= What you will do =
Of the entries below, return only those lines from the line with "Pt 5d) -3.55" to the line with "In 5s) 1.1;", exactly, both included.

= Supplied records =

DFT results

formula, space group, theory, result
Hf₃Rh₂CuZn₃, P6̄2m, r2SCAN, "electrons per atom (filled shells, Zn 3d) 9.9; band centre from the Fermi level (filled shells, Zn 3d) -7.32 eV"
ordered CsAlGe₀.₅Si₀.₅, P4mm, r2SCAN, "electrons per atom (filled shells, Cs 5p) 5.9; band centre from the Fermi level (filled shells, Cs 5p) -10.27 eV; electrons per atom (filled shells, Al 3p) 1.9; band centre from the Fermi level (filled shells, Al 3p) -4.27 eV; electrons per atom (filled shells, Ge 4s) 1.4; band centre from the Fermi level (filled shells, Ge 4s) -7.71 eV"
NbRhIrIn, I-4m2, r2SCAN, "electrons per atom (filled shells, Nb 4d) 4.1; band centre from the Fermi level (filled shells, Nb 4d) -3.44 eV; electrons per atom (filled shells, Rh 4d) 8.3; band centre from the Fermi level (filled shells, Rh 4d) -3.12 eV; electrons per atom (filled shells, Ir 5d) 8.0; band centre from the Fermi level (filled shells, Ir 5d) -3.40 eV"
PuO(CO₃), P6₃/mmc, r²SCAN+U, "electrons per atom (filled shells, Pu 6d) 1.3; band centre from the valence band top (filled shells, Pu 6d) -3.99 eV; electrons per atom (filled shells, Pu 5f) 4.8; band centre from the valence band top (filled shells, Pu 5f) -1.37 eV; electrons per atom (filled shells, C 2p) 1.4; band centre from the valence band top (filled shells, C 2p) -6.86 eV"
NdAuGe, P6₃mc, r2SCAN, "electrons per atom (filled shells, Ge 4p) 3.2; band centre from the Fermi level (filled shells, Ge 4p) -2.88 eV"
K2Na(O2)4, P-1, r2SCAN, "electrons per atom (filled shells, K 3p) 6.0; band centre from the valence band top (filled shells, K 3p) -13.47 eV; electrons per atom (filled shells, O 2p) 4.1; band centre from the valence band top (filled shells, O 2p) -5.17 eV"
Nb₄Ge₂CN, P3̄m1, r2SCAN, "electrons per atom (filled shells, Nb 4d) 4.0; band centre from the Fermi level (filled shells, Nb 4d) -3.41 eV; electrons per atom (filled shells, Ge 4s) 1.3; band centre from the Fermi level (filled shells, Ge 4s) -9.12 eV; electrons per atom (filled shells, Ge 4p) 2.8; band centre from the Fermi level (filled shells, Ge 4p) -3.24 eV"
Zn13Al3, Amm2, r2SCAN, "electrons per atom (filled shells, Zn 3d) 10; band centre from the Fermi level (filled shells, Zn 3d) -8.08 eV; electrons per atom (filled shells, Al 3p) 3.0; band centre from the Fermi level (filled shells, Al 3p) -4.68 eV"
BaP, Pbca, r²SCAN+rVV10, "electrons per atom (filled shells, Ba 5p) 6.0; band centre from the valence band top (filled shells, Ba 5p) -13.47 eV; electrons per atom (filled shells, P 3p) 4.5; band centre from the valence band top (filled shells, P 3p) -2.09 eV"
Fr₂MnBr₄, P2₁/m, r²SCAN+U+rVV10, "electrons per atom (filled shells, Mn 3d) 5.2; band centre from the valence band top (filled shells, Mn 3d) -2.80 eV; electrons per atom (filled shells, Br 4p) 5.7; band centre from the valence band top (filled shells, Br 4p) -1.38 eV"
ThCo₉Si₂, I4₁/amd, r2SCAN, "electrons per atom (filled shells, Th 6d) 3.2; band centre from the Fermi level (filled shells, Th 6d) -3.01 eV; electrons per atom (filled shells, Th 5f) 0.6; band centre from the Fermi level (filled shells, Th 5f) -1.98 eV; electrons per atom (filled shells, Co 3d) 7.8; band centre from the Fermi level (filled shells, Co 3d) -2.61 eV"
CrTeSe, P3m1, r²SCAN+rVV10, "electrons per atom (filled shells, Se 4p) 4.5; band centre from the Fermi level (filled shells, Se 4p) -2.86 eV"
GaHf4S8, F-43m, r2SCAN, "electrons per atom (filled shells, Ga 4s) 1.3; band centre from the Fermi level (filled shells, Ga 4s) -7.18 eV; electrons per atom (filled shells, Ga 4p) 1.5; electrons per atom (filled shells, Hf 5d) 2.8; electrons per atom (filled shells, S 3p) 4.6; band centre from the Fermi level (filled shells, S 3p) -4.62 eV"
La₂RuIrP₂O₂, P4̄m2, r2SCAN, "electrons per atom (filled shells, La 5d) 1.4; band centre from the Fermi level (filled shells, La 5d) -4.43 eV; electrons per atom (filled shells, La 4f) 0.2; band centre from the Fermi level (filled shells, La 4f) -3.59 eV; electrons per atom (filled shells, Ru 4d) 7.3; band centre from the Fermi level (filled shells, Ru 4d) -3.20 eV"
OsO2, Pa-3, r2SCAN, "electrons per atom (filled shells, Os 5d) 5.8; band centre from the Fermi level (filled shells, Os 5d) -3.07 eV; electrons per atom (filled shells, O 2p) 4.8; band centre from the Fermi level (filled shells, O 2p) -5.83 eV"
Sr3Pt4Al4, Cmcm, r2SCAN, "electrons per atom (filled shells, Pt 5d) 9.3; band centre from the Fermi level (filled shells, Pt 5d) -3.55 eV; electrons per atom (filled shells, Al 3p) 2.3; band centre from the Fermi level (filled shells, Al 3p) -3.50 eV"
CrCl3·6H2O, R-3c, r²SCAN+U+rVV10, "electrons per atom (filled shells, Cr 3d) 4.0; band centre from the valence band top (filled shells, Cr 3d) -2.31 eV; electrons per atom (filled shells, O 2p) 5.0; band centre from the valence band top (filled shells, O 2p) -4.74 eV; electrons per atom (filled shells, H 1s) 0.4; band centre from the valence band top (filled shells, H 1s) -7.16 eV"
C₁₈H₂₁O₆P, P1, r²SCAN+rVV10, "electrons per atom (filled shells, C 2p) 2.8; band centre from the valence band top (filled shells, C 2p) -4.94 eV; electrons per atom (filled shells, H 1s) 0.7; band centre from the valence band top (filled shells, H 1s) -5.54 eV; electrons per atom (filled shells, P 3p) 1.3; band centre from the valence band top (filled shells, P 3p) -6.14 eV"
K3InCl6, P21/c, r²SCAN+rVV10, "electrons per atom (filled shells, K 3p) 6.0; band centre from the valence band top (filled shells, K 3p) -11.27 eV; electrons per atom (filled shells, In 5s) 0.8; band centre from the valence band top (filled shells, In 5s) -5.77 eV; electrons per atom (filled shells, In 5p) 1.4; electrons per atom (filled shells, Cl 3p) 5.6"
cubic RbPbF₃, -, r2SCAN, "electrons per atom (filled shells, F 2p) 5.7; band centre from the valence band top (filled shells, F 2p) -4.29 eV"
Hf₂Ni₂Sn, P4/mbm, r2SCAN, "electrons per atom (filled shells, Sn 5p) 3.0; band centre from the Fermi level (filled shells, Sn 5p) -3.72 eV"
Pt₃Ag₇, Amm2, r2SCAN, "electrons per atom (filled shells, Pt 5d) 9.3; band centre from the Fermi level (filled shells, Pt 5d) -2.29 eV; electrons per atom (filled shells, Ag 4d) 9.8; band centre from the Fermi level (filled shells, Ag 4d) -4.54 eV"
LaPt₂In₇, I4/mmm, r2SCAN, "electrons per atom (filled shells, In 5s) 1.1; band centre from the Fermi level (filled shells, In 5s) -5.60 eV; electrons per atom (filled shells, In 5p) 1.9; band centre from the Fermi level (filled shells, In 5p) -3.16 eV"
ordered K₁.₅Li₀.₅SeO₃, P3̄m1, r2SCAN, "electrons per atom (filled shells, K 3p) 6.0; band centre from the valence band top (filled shells, K 3p) -11.57 eV; electrons per atom (filled shells, Se 4p) 2.2; band centre from the valence band top (filled shells, Se 4p) -4.55 eV; electrons per atom (filled shells, O 2p) 5.0; band centre from the valence band top (filled shells, O 2p) -2.02 eV"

= Problem solution =
Sr3Pt4Al4, Cmcm, r2SCAN, "electrons per atom (filled shells, Pt 5d) 9.3; band centre from the Fermi level (filled shells, Pt 5d) -3.55 eV; electrons per atom (filled shells, Al 3p) 2.3; band centre from the Fermi level (filled shells, Al 3p) -3.50 eV"
CrCl3·6H2O, R-3c, r²SCAN+U+rVV10, "electrons per atom (filled shells, Cr 3d) 4.0; band centre from the valence band top (filled shells, Cr 3d) -2.31 eV; electrons per atom (filled shells, O 2p) 5.0; band centre from the valence band top (filled shells, O 2p) -4.74 eV; electrons per atom (filled shells, H 1s) 0.4; band centre from the valence band top (filled shells, H 1s) -7.16 eV"
C₁₈H₂₁O₆P, P1, r²SCAN+rVV10, "electrons per atom (filled shells, C 2p) 2.8; band centre from the valence band top (filled shells, C 2p) -4.94 eV; electrons per atom (filled shells, H 1s) 0.7; band centre from the valence band top (filled shells, H 1s) -5.54 eV; electrons per atom (filled shells, P 3p) 1.3; band centre from the valence band top (filled shells, P 3p) -6.14 eV"
K3InCl6, P21/c, r²SCAN+rVV10, "electrons per atom (filled shells, K 3p) 6.0; band centre from the valence band top (filled shells, K 3p) -11.27 eV; electrons per atom (filled shells, In 5s) 0.8; band centre from the valence band top (filled shells, In 5s) -5.77 eV; electrons per atom (filled shells, In 5p) 1.4; electrons per atom (filled shells, Cl 3p) 5.6"
cubic RbPbF₃, -, r2SCAN, "electrons per atom (filled shells, F 2p) 5.7; band centre from the valence band top (filled shells, F 2p) -4.29 eV"
Hf₂Ni₂Sn, P4/mbm, r2SCAN, "electrons per atom (filled shells, Sn 5p) 3.0; band centre from the Fermi level (filled shells, Sn 5p) -3.72 eV"
Pt₃Ag₇, Amm2, r2SCAN, "electrons per atom (filled shells, Pt 5d) 9.3; band centre from the Fermi level (filled shells, Pt 5d) -2.29 eV; electrons per atom (filled shells, Ag 4d) 9.8; band centre from the Fermi level (filled shells, Ag 4d) -4.54 eV"
LaPt₂In₇, I4/mmm, r2SCAN, "electrons per atom (filled shells, In 5s) 1.1; band centre from the Fermi level (filled shells, In 5s) -5.60 eV; electrons per atom (filled shells, In 5p) 1.9; band centre from the Fermi level (filled shells, In 5p) -3.16 eV"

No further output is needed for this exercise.